■ Exercise description:
From the entries below, say how many lines carry the word "largest", and give nothing but the number.

##########

{"compound": "LaAuGa", "space_group": "No. 62", "method": "r2SCAN", "volume-specific absorption cross-section σ_abs/V of a small sphere in H₂O (400–700 nm) [μm²/μm³]": 20, "volume-specific absorption cross-section σ_abs/V of a small sphere in H₂O (700–1350 nm) [μm²/μm³]": 5.7}
{"compound": "Hf5MnZn4", "space_group": "No. 123", "method": "r2SCAN", "incompressibility [GPa]": 133}
{"compound": "NbW4Mo", "space_group": "No. 12", "method": "r2SCAN", "volume-specific absorption cross-section σ_abs/V of a small sphere in H₂O (400–700 nm) [μm²/μm³]": 11, "volume-specific absorption cross-section σ_abs/V of a small sphere in H₂O (700–1350 nm) [μm²/μm³]": 4.4}
{"compound": "Sc2Pd", "space_group": "No. 62", "method": "r2SCAN", "imaginary part of the interband dielectric function at 3 eV": 11, "imaginary part of the interband dielectric function at 5 eV": 8.1}
{"compound": "La2Pd2Zn15", "space_group": "No. 166", "method": "r2SCAN", "average Bader charge of La [e]": 1.44, "average Bader charge of Pd [e]": -0.63, "average Bader charge of Zn [e]": -0.11}
{"compound": "C26H20Eu2N4O18", "space_group": "No. 2", "method": "r2SCAN+rVV10", "hole effective mass at 15° from the b axis [m₀]": 20, "hole eff. mass (19° from c) [m₀]": 36}
{"compound": "LaCuGaAl2", "space_group": "Imm2", "method": "r2SCAN", "C44 [GPa]": 72.6, "C55 [GPa]": 64.9, "C66 [GPa]": 55.7}
{"compound": "Ca3Ni7C2", "space_group": "R-3m", "method": "r2SCAN", "real permittivity ε′ at 633 nm": -1.6, "imaginary part of the dielectric function at 633 nm": 16}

The (010) surface of Fe4Ir3Al (P21/m) (slab: large) was studied in DFT (r2SCAN), where its DFT-r2SCAN adsorption energy of atomic oxygen equals -0.94 eV.
Within DFT (r2SCAN), a (100)-oriented monoclinic Pt$_5$Ge$_2$ surface (C2/c) is found to have a DFT-r2SCAN adsorption energy of atomic oxygen of 1.32 eV, a ΔE_OH* (r2SCAN) of -0.02 eV and a difference in adsorption energy (O minus OH) at the r2SCAN level of 1.34 eV.
Within DFT (r2SCAN), a (0001)-oriented trigonal CoPd surface (P-3m1) (slab: large) is found to have a DFT-r2SCAN adsorption energy of atomic oxygen of 2.47 eV.
a (0001)-oriented trigonal Ni$_{43}$Au$_{14}$Al$_2$ surface (P-3) (slab: large) was studied in DFT (r2SCAN), where its DFT-r2SCAN adsorption energy of atomic oxygen equals 2.81 eV, its ΔE_OOH* (r2SCAN) equals 4.45 eV and its difference in adsorption energy (O minus OOH) at the r2SCAN level equals -1.64 eV.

Computed values

According to DFT-PBEsol, orthorhombic PrAsTe (010) (Pnma, no. 62) (4.1 Å film) has a magnetic moment per atom of 0.7 μ_B/atom.

According to DFT-HSE06, hcp Co (0001) (6.0 Å film) (remark: doubtful: the cells may be in different spin or electronic states, so their differences needn't come from the stated change) has a magnetic moment per atom of 1.9 μ_B/atom.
Simulation summary

Formula; Symmetry; Method; Result; expt.
AgRhSc3; Cmcm; r2SCAN; "mean Bader charge (Sc) 1.26 e; mean Bader charge (Rh) -2.13 e; mean Bader charge (Ag) -1.48 e"; -
In2PtRhBa; P4/nmm; r2SCAN; "plasma frequency 3.75 eV; rms Fermi velocity 5.34 ×10⁵ m/s; resistivity times mean free path 19.6 ×10⁻¹⁶ Ω m²; lowest plasma frequency 2.78 eV; highest plasma frequency 4.15 eV; resistivity times mean free path along best axis 15.9 ×10⁻¹⁶ Ω m²"; -
NiPdO; P4/mmm; r2SCAN; largest spin moment within a sphere 1.24 μB; -
NbSrTeO6; P-31c; r2SCAN; "plasma frequency 1.53 eV; rms Fermi velocity 1.84 ×10⁵ m/s; resistivity times mean free path 40.4 ×10⁻¹⁶ Ω m²; lowest plasma frequency 0.34 eV; highest plasma frequency 1.86 eV; resistivity times mean free path along best axis 27.6 ×10⁻¹⁶ Ω m²"; -
TlFrCl3; Fm-3m; HSE06; "computed least direct gap 2.20 eV; computed band gap with spin-orbit coupling 1.51 eV; computed least direct gap with spin-orbit coupling 2.19 eV"; -
MoAc2LiO6; P21/c; r2SCAN+U; formation energy -3.0 eV per atom; -
Zn4As2Se; Cmcm; r2SCAN; "mean Bader charge (Zn) 0.65 e; mean Bader charge (As) -0.88 e; mean Bader charge (Se) -0.83 e"; -
marokite (Mn2CaO4); -; r2SCAN+U; "largest spin moment within a sphere 3.30 μB; best other order less best altermagnet -26 meV per magnetic atom"; ordered moment = 3.6 μB (orthorhombic, for Mn, 4.2 K)
AgIrHf4; P4/mmm; r2SCAN; bulk modulus 143 GPa; -
AuPt2Si4; R-3m; r2SCAN; "nearest neighbours (Pt–Si) 2.42 Å; nearest neighbours (Pt–Au) 2.68 Å"; -
ordered Zr0.5Ti0.5Mn2; C2/m; r2SCAN; resistivity times mean free path along worst axis 52.8 ×10⁻¹⁶ Ω m²; -
IrV6As; Pm-3; r2SCAN; "plasma frequency 2.52 eV; rms Fermi velocity 1.84 ×10⁵ m/s; resistivity times mean free path 15.5 ×10⁻¹⁶ Ω m²"; -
Simulation summary

* CuRhY$_2$ (space group P2$_1$/m, no. 11): r2SCAN stiffness coefficient c$_{46}$ 5.3 GPa
* Ta$_6$LaCs$_2$O$_3$Br$_{15}$ (space group P-31c, no. 163): r2SCAN+SOC magnitude of the valence-band spin splitting 0.00 meV, k-linear spin-splitting coefficient of the valence band 0.00 eV Å, spin-orbit-induced spin splitting in the conduction band 0.00 meV, spin-splitting strength α in the conduction band 0.00 eV Å
* MgCaSrSbP (space group Cmc2$_1$, no. 36): r2SCAN+rVV10 first-order pressure coefficient of the electronic gap -27.0 meV/GPa, calculated volumetric deformation potential of the energy gap 1.19 eV, calculated slope of the minimum direct gap vs. ln(V/V$_0$) 1.04 eV, B 44.2 GPa
* VZrAs (space group I4/mmm, no. 139): r2SCAN+SOC V orbital moment for magnetization along the c axis -0.017 μB, orbital moment of V for a-axis magnetisation -0.013 μB
* Ag3SnAs7 (space group P21/m): r2SCAN formation energy per atom 0.0 eV per atom
* Sn$_2$CaO$_4$ (space group Imma, no. 74): r2SCAN stiffness coefficient c$_{44}$ 1.4 GPa, stiffness coefficient c$_{55}$ 35.6 GPa, stiffness coefficient c$_{66}$ 24.6 GPa
* OsCoCsP$_2$ (space group I-4m2, no. 119): r2SCAN abs. cross section per particle volume (small sphere in water, 400–700 nm) 16 μm²/μm³, abs. cross section per particle volume (small sphere in water, 700–1350 nm) 3.7 μm²/μm³
* Al$_2$PtTi$_3$N (space group Fd-3m, no. 227): r2SCAN unscreened Drude plasma frequency ħω_p 1.87 eV, first (lowest) plasmon energy 18.18 eV, quasi-static Q$_{LSPR}$ (−ε$_1$/ε$_2$) at 633 nm 0.19, solar absorptance α$_s$ (opaque) 45 %, visible light transmittance of a 10 nm film 30 %, mean interband ε″ (800–2500 nm) 41
* HfTiFe (space group Imma): r2SCAN ε″ (interband, 3 eV) 15, ε″ (interband, 5 eV) 7.8
* Rb$_3$NpO$_4$(OH)$_2$·H$_2$O (space group P2$_1$/c, no. 14): r2SCAN shifted to the HSE06 gap+SOC principal refractive index at 589 nm (axis close to the bc-plane normal) 1.67, refractive index along the b axis at 589 nm 1.72, refractive index at 589 nm at 3° to the c axis 1.79
* BiPt$_7$Sb$_2$ (space group I4/mmm, no. 139): r2SCAN Fermi-level DOS projected onto Pt 5d orbitals (per eV per Pt atom) 0.21, Fermi-level DOS projected onto Bi 6s orbitals (per eV per Bi atom) 0.052, Fermi-level DOS projected onto Bi 6p orbitals (per eV per Bi atom) 0.25, Fermi-level DOS projected onto Sb 5s orbitals (per eV per Sb atom) 0.098, Fermi-level DOS projected onto Sb 5p orbitals (per eV per Sb atom) 0.13
* Hf$_2$CBi$_2$ (space group R-3m, no. 166): r2SCAN+rVV10 formation energy per atom -0.6 eV per atom
* Ir$_2$TaHf (space group P4/mmm, no. 123): r2SCAN R(450 nm) 55 %, R(550 nm) 47 %, R(633 nm) 43 %, R(650 nm) 43 %
* TiNi9Ge2 (space group P4/mmm): r2SCAN ε″ (interband, 3 eV) 16, ε″ (interband, 5 eV) 8.7
* InCa$_2$SbAs (space group P2$_1$/m, no. 11): r2SCAN+rVV10 In 5s orbital occupancy per atom 1.2, DOS-weighted average of E − E$_F$ over occupied In 5s states -5.96 eV, In 5p orbital occupancy per atom 2.1, Sb 5s orbital occupancy per atom 1.8, DOS-weighted average of E − E$_F$ over occupied Sb 5s states -9.23 eV, Sb 5p orbital occupancy per atom 4.0
* PbBa$_3$Br$_4$F$_4$ (space group P4mm, no. 99): r2SCAN shifted to the HSE06 gap+SOC static refractive index n(0) 1.90, optical dielectric constant 3.59, optical constant n at 589 nm 1.94, birefringence in the long-wavelength limit 0.032, birefringence at 589 nm 0.038, V-number 25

When a (110) thin film of Pd8ZnIn2 (thickness t ≈ 12 Å (ordered-cell indices), Tl substitution at the outermost In sites) is calculated with hybrid DFT (HSE06), the work function is 4.35 eV. When the (001) surface of Hf2Zr2N3 in C2/m (10.8 Å film) is calculated with r2SCAN+D3(BJ)-ATM, the work function is 3.53 eV. When an ultrathin sheet of Hf3TaS2Se6 in P2/m (number of layers: 1) is calculated with rev-vdW-DF2, the work function is 5.08 eV. When a MgNi(10-10) slab in P63/mmc (8.6-Å-thick slab) is calculated with DFT (PBEsol), the work function is 3.94 eV. When a (100) thin film of Hf4TiC5 (~7 Å thick ({310} of the parent cubic lattice), outermost C replaced by Ge) is calculated with DFT (PBEsol), the work function is 3.84 eV. We ran optPBE-vdW on a NaCl-type CeN(110) slab (3.5-Å-thick slab) and found that its work function is 2.64 eV. When the (010) surface of V3S4 in C2/m (4.8 Å film) is calculated with DFT (r2SCAN) (remark: not the ground state), the work function is 5.12 eV. When the (100) surface of Y2ZnSn in P21/m (11.2 Å film) is calculated with DFT (PBEsol), the work function is 3.84 eV. When a LaY4P5(001) slab in Immm (10.0-Å-thick slab) is calculated with EV93, the work function is 3.30 eV. We ran DFT (PBEsol) on the (100) surface of SrCeI4 in C2/c (8.3 Å film) and found that its work function is 3.76 eV. We ran r2SCAN+SOC on the (100) surface of MgAuZn2 in I-4m2 (8.1 Å film) and found that its work function is 4.11 eV. When a Sc2RuZn4(100) slab in P4/nmm (13.4-Å-thick slab) is calculated with r2SCAN+SOC, the work function is 4.08 eV. When an IrRhZn4Si2(11-20) slab in P-6m2 (10.1-Å-thick slab) is calculated with hybrid DFT (HSE06) (remark: doubtful: the cell's symmetry or starting geometry may have kept it from a lower structure), the work function is 4.80 eV. When a FeCo2Ni2(11-20) slab in R3m (7.4-Å-thick slab) is calculated with DFT (PBEsol), the work function is 4.43 eV. When a MoPtPdNi(110) slab in P4mm (3.8-Å-thick slab) is calculated with HISS+SOC, the work function is 4.79 eV. We ran DFT (r2SCAN) on an In3Te(110) slab in P4/mmm (5.6-Å-thick slab) and found that its work function is 4.11 eV. When a Sc2Pd2Sn(100) slab in P4/mbm (15.0-Å-thick slab) is calculated with MS1, the work function is 3.41 eV. We ran DFT (PBEsol) on a RuPtNiAl3(110) slab in P4mm (8.6-Å-thick slab) and found that its work function is 4.88 eV. We ran DFT (r2SCAN) on a MoNiB2(010) slab in P21/m (12.1-Å-thick slab) and found that its work function is 4.95 eV. We ran DFT (PBEsol) on a (100) thin film of LuFe4Ge2 (around 10 angstroms thick, outermost germanium swapped out for lead) and found that its work function is 4.23 eV. When a Ti2RhN(11-20) slab in R-3m (4.4-Å-thick slab) is calculated with HISS, the work function is 3.45 eV. We ran DFT (r2SCAN) on a (110) thin film of GdCu2In (around 9 angstroms thick, outermost gadolinium swapped out for titanium) and found that its work function is 4.32 eV. We ran AM05 on the (10-10) surface of Rh5Co in P-3m1 (9.2 Å film) and found that its work function is 4.58 eV. We ran DFT (PBEsol) on a (110) thin film of Sc2NiAl (film thickness ~9 Å) and found that its work function is 3.76 eV.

Simulation summary

CsFeUN$_3$ (P2$_1$/m)
functional: r2SCAN
Fe–N nearest-neighbor distance: 1.92 Å
U–N nearest-neighbor distance: 2.23 Å
Cs–N nearest-neighbor distance: 3.28 Å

Simulation summary

one Mn atom on a free-standing 1H-WSe₂ sheet with an O impurity on one Se site of the upper surface, adatom arriving from the upper side, at its relaxed position, 81-atom periodic layer by r²SCAN+rVV10 -> highest filled level relative to the vacuum (on the atom's side) -3.92 eV, lowest empty level relative to the vacuum (on the atom's side) -3.70 eV
β-Ga₂O₃ (space group No. 12), lithium–hydrogen defect pair (Li_Ga–Hᵢ), charge +1, at a 4-fold site of Ga, Cs symmetry, local vibrational mode: the highest of 2 found about its light atoms, mainly a stretch of O-H by HSE06 at r²SCAN's lattice (remark: further local modes may be missing) -> harmonic wavenumber 3740 cm-1
surface-chlorinated monoclinic HfO₂(1̄11) (Cl coverage: 9.2 atoms/nm²), reaction Hf(py)* + 4 Cl* → Hf vacancy + HfCl4(py)(g) (py = pyridine) at a top Hf atom (originally bonded to 4 O and 3 Cl), 1.31 nm^2 surface supercell by HSE06-D3(BJ)//r²SCAN+rVV10 (remark: not checked against measurements; includes the strain of a crowded layer; may include a rearrangement of the surface) -> desorption energy of the etch product 2.41 eV
polar orthorhombic (Pca21) Hf0.5Zr0.5O2 with La on 6.25% of the cation sites and Ta on 6.25% of the cation sites, stress-free, one quasi-random Hf14Zr14La2Ta2O64 cell, uniform polarization reversal with oxygen crossing the cation planes, through Pbcm by HSE06 on r²SCAN+rVV10 geometries (remark: not checked against measurements) -> switching barrier 164.3 meV per formula unit
gaseous FeCp2, name: bis(cyclopentadienyl)iron by ωB97X-D3(BJ) -> Fe-C distance (center to ligand) 2.047 Å, Cp-Fe-Cp angle 180 degrees
p(2×2) asymmetric-dimer reconstruction of clean Si(100), C atom (bonded to N and 2 C; one of 2 alike) of intact adsorbed benzotriazole, coverage = 0.85/nm2 by HSE06 ΔSCF on r²SCAN+rVV10 geometries (remark: not checked against measurements; less sure, as electrons probably drifted into a level that the hole pulls down) -> core-level C 1s binding-energy shift (relative to C bonded to N and 2 C in gaseous benzotriazole, 1.38, 1.40 and 1.41 Å from its heavy neighbours) -0.09 eV
fluorine interstitial (F_i) in low-density amorphous InGaZnO₄, density 5.24 g/cc, site of a twofold-coordinated fluoride anion at charge -1, F–Ga and F–In distances of 2.00 and 2.13 Å respectively, Fermi energy at the conduction band edge, with respect to ½F₂ by DD-PBE0 (remark: a learned potential made the glass; not checked against measurements; one site in one model) -> formation energy (charge -1) -4.05 eV
an N vacancy near the interface of amorphous Al2O3 on amorphous Si3N4, 0.2 Å into the amorphous Si3N4 from interface 2, at a site bonded to 2 Al + 2 Si by HSE06 hybrid DFT (remark: one site in one model; this method missed its lab check) -> isotropic Si-29 hyperfine coupling of the atom with the most spin (charge state 0) -571.7 MHz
First-principles data

1. amorphous InGaZnO4 (a-InGaZnO4), O atom (bonded to 2 In, 1 Ga and 1 Zn; 2.98 Å from the defect) at interstitial H (charge -1; as H on metal; nearest metals Zn at 1.7 Å, In at 2.1 Å, Zn at 2.9 Å, Ga at 3.0 Å and In at 3.2 Å): r2SCAN (remark: not checked against measurements; a learned potential made the glass; usually not the lowest form at this charge; includes a lasting rearrangement of the glass; without the cell's charged background, about 0.2 eV higher per unit of positive charge; with the core hole its sign may differ) initial-state contribution to the O 1s binding energy shift from the average over O atoms in the defect-free film 0.12 eV, defect-induced initial-state shift in the O 1s binding energy of the same atom 0.09 eV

Computed values

- Tl3Sb [R-3c]: DFT-PBEsol Allen–Dynes logarithmic average frequency 4.5 meV, London penetration depth λ_L in the clean limit 55 nm, superconducting coherence length in the clean limit 182 nm, superconducting gap variation over the Fermi surface 44 %, λ_ep⟨(ħω)²⟩ 34 meV², μ₀H_c(0 K) 23 mT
{"compound": "Si8Ge5Sn3", "space_group": "P3m1", "system": "Ga_Si defect (site 5 of 8), 1 in 24", "method": "SG4", "calculated HOMO-LUMO energy gap ΔEHL [eV]": 0.000}
{"compound": "Fr2AgTlI6", "space_group": "Fm-3m", "method": "SCAN+rVV10", "density of states within about 0.4 eV of the Fermi energy [states/eV per atom]": 0.417}
{"compound": "Cd3ZnS2Te2(11-20)", "space_group": "P3m1", "system": "4.3 Å film", "method": "r2SCAN+SOC", "remark": "doubtful: it includes the strain energy of another functional's geometry", "surface energy γ [J/m²]": 0.24}
{"compound": "YScN2 (yttrium scandium nitride)", "space_group": "R3m", "system": "Si_N defect (site 8 of 8), 1 in 24", "method": "MACE-MPA-0+D3(BJ) (machine-learned potential)", "ΔE_sub [eV]": 5.06}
Calculated properties

At the PBE level, the point defect Hf_Ti× (site 1 of 2) in Ti₃HfSi₈ (space group C222) (supercell size: 24 atoms, reference: pure elements) (remark: doubtful: it includes the strain energy of another functional's geometry) shows a defect formation enthalpy ΔHf of 0.64 eV.
At the LDA level, La substituting for Sr in Sr2TiRuO6 (space group P4/mmm) (1 in 8) shows an a-axis lattice constant of 5.484 Å, a lattice parameter c of 3.814 Å, an avg. dopant–NN distance (12 neighbors) of 2.683 Å and an atomic volume change ΔΩ/Ω0 of 0.267 %.
At the PBE level, Sr2HfTiO6 (space group I4/m) shows an a-axis lattice constant of 5.670 Å and a lattice parameter c of 8.121 Å.
According to LAK, the point defect P_As in tetragonal Fe₂BaAs₂ (25% P doping) (remark: doubtful) has a density of electronic states g(E) within roughly 0.4 eV on either side of the Fermi level of 0.641 states/eV per atom.
At the PBE+D3(BJ) level, Re substituting for Mo in WMoS4 (space group Pmma) (1 in 4) shows an a-axis lattice constant of 12.09 Å, a b-axis lattice constant of 3.144 Å, a lattice parameter c of 5.457 Å, an avg. dopant–NN distance (6 neighbors) of 2.399 Å and an atomic volume change ΔΩ/Ω0 of -0.413 %.
According to PBEsol, the point defect Sbᵢ× in half-Heusler NiScSb (supercell size: 24 atoms, reference: pure elements) has a defect formation enthalpy ΔHf of 5.24 eV.
According to LDA, the point defect Br_Te (next to 3 Au and 1 In) in InAuTe₂ (space group R3m) (sublattice concentration 1/14) has a density of electronic states g(E) within roughly 0.4 eV on either side of the Fermi level of 0.229 states/eV per atom.
According to PET-OMAD-S (machine-learned potential), a two-dimensional (2D) nanosheet of MoSnS₂Se₂ (space group Pm) (thickness 1 layer) (remark: doubtful: it includes the strain energy of another functional's geometry) has an E_f of -0.31 eV/atom.
At the MACE-MPA-0 (machine-learned potential) level, the point defect V_O× (next to 2 Ru and 1 Ti) in RuTiO₄ (space group P4̄2₁m) (supercell size: 24 atoms, reference: pure elements) shows a defect formation enthalpy ΔHf of 3.50 eV.
At the rev-vdW-DF2 level, the point defect Sb_Te (next to 6 Ge) in Sc₂Ge₂Te₅ (space group P3̄m1) (sublattice concentration 1/20) shows a substitutional energy of 0.63 eV.
At the LDA level, the Cu2Sb-type AlMnGe (001) surface (11.7 Å slab) shows a magnetic moment per atom of 0.63 Bohr magnetons per atom.
According to PBE, Te substituting for P in InGaPSb (space group P3m1) (under +2% of biaxial strain in the (0001) plane (on the ordered crystal's own axes), 1 in 9) has a density of electronic states g(E) within roughly 0.4 eV on either side of the Fermi level of 0.190 states/eV per atom.
According to LAK, the FeTeS (100) surface (space group Pmn2₁) (5.4 Å slab) (remark: doubtful) has a work function of 4.90 eV.
According to HSE06@PBE, the HfSiC₂ (112̄0) surface (space group P3m1) (6.7 Å slab) has a conduction band minimum below the vacuum level of 2.20 eV.
At the PBEsol level, the point defect V_Si× in Ge₅Si (space group P3̄m1) (36-site supercell) (remark: doubtful) shows a total spin magnetic moment of the cell of 0.399 μB and a highest spin magnetic moment among all atomic sites of 0.029 μB.
At the PBEsol level, tetragonal rutile VO₂ shows an a-axis lattice constant of 4.540 Å and a lattice parameter c of 2.806 Å. Experiment gives it a = 4.53, c = 2.869 Å (rutile, high-temperature tetragonal phase).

DFT results

compound & space group & system & method & volume [Å³/atom] \\
\hline
AgInHf2O6 & P4/mmm & - & SevenNet-l3i5 (machine-learned potential) & 14 \\
Ga6P2AsSb3 & Pmm2 & - & PBEsol & 25 \\
PbSnSSe & Amm2 & - & LDA & 25 \\
ZrSi4GeN8 & I-4 & -0.8% biaxial strain in the (001) plane & GFN1-xTB (tight binding) & 11 \\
| Crystal | Symmetry | Method | Heat of formation [eV/atom] | experiment |
|---|---|---|---|---|
| Ir2ZnB2 | I4/mmm | DFT-r2SCAN | -0.4 | - |
| Sc3ZrN3 | I-43m | DFT-r2SCAN | -1.8 | - |
| CaLa3Cu4 | P4/mmm | DFT-r2SCAN | -0.1 | - |
| C12H16N2O12 | P-1 | r2SCAN+rVV10 | -0.6 | - |
| Zr3TiZn8 | R3m | DFT-r2SCAN | -0.4 | - |
| Cr3Si-type Ti3Pt | - | DFT-r2SCAN | -0.7 | - |
| CaPt2Si2 | I4/mmm | DFT-r2SCAN | -0.9 | - |
| PdPtAg | P3m1 | DFT-r2SCAN | 0.0 | - |
| Mg3(AsO4)2 | P21/c | DFT-r2SCAN | -2.2 | Mg3(AsO4)2 (phase not stated): formation enthalpy = -3091.3 kJ/mol (298 K) |
| Y12Co5Te | Immm | DFT-r2SCAN | -0.2 | - |
| Au6Zn2Sn | C2/m | DFT-r2SCAN | -0.1 | - |
| HfZrN2I2 | Pmm2 | r2SCAN+rVV10 | -1.7 | - |
| Ni2IrGe | P4/mmm | DFT-r2SCAN | -0.2 | - |
| Pd8Bi | I4/mmm | DFT-r2SCAN | -0.1 | - |
| CuP4N7 | Pmn21 | DFT-r2SCAN | -0.4 | - |
| ZrCu | Cm | DFT-r2SCAN | -0.1 | - |
| TiIrIn | C2/m | DFT-r2SCAN | -0.6 | - |
| Gd2Ti3Ge4 | Pnma | DFT-r2SCAN | -0.9 | - |
| CaMnO(BO3) | Pnma | r2SCAN+U | -2.8 | - |
| Ca4Ti3SnSi4O20 | P-1 | DFT-r2SCAN | -3.2 | - |
| CsLiTeBr6 | P312 | r2SCAN+rVV10 | -1.1 | - |
| Sr11Cd6Sb12 | C2/m | r2SCAN+rVV10 | -1.0 | - |
| Na2MgThS4 | P2/m | DFT-r2SCAN | -1.8 | - |
| K2AgCuCl6 | C2/m | r2SCAN+U+rVV10 | -1.3 | - |
| LaPdPtIn | R3m | DFT-r2SCAN | -0.9 | - |
| Ra2LuPaO6 | Fm-3m | DFT-r2SCAN | -3.6 | - |
| Mg2AuGe | P4/mmm | DFT-r2SCAN | -0.3 | - |
| C15H11BrN2O | P-1 | r2SCAN+rVV10 | -0.1 | - |
| NaIn2UBr8 | P2/m | r2SCAN+rVV10 | -1.2 | - |
| TiTaIrPt | I-4m2 | DFT-r2SCAN | -0.8 | - |
| Al2VBr8 | C2/c | r2SCAN+U+rVV10 | -1.2 | - |
| Sc3NiAl2C | Fd-3m | DFT-r2SCAN | -0.7 | - |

##########

■ Result:
2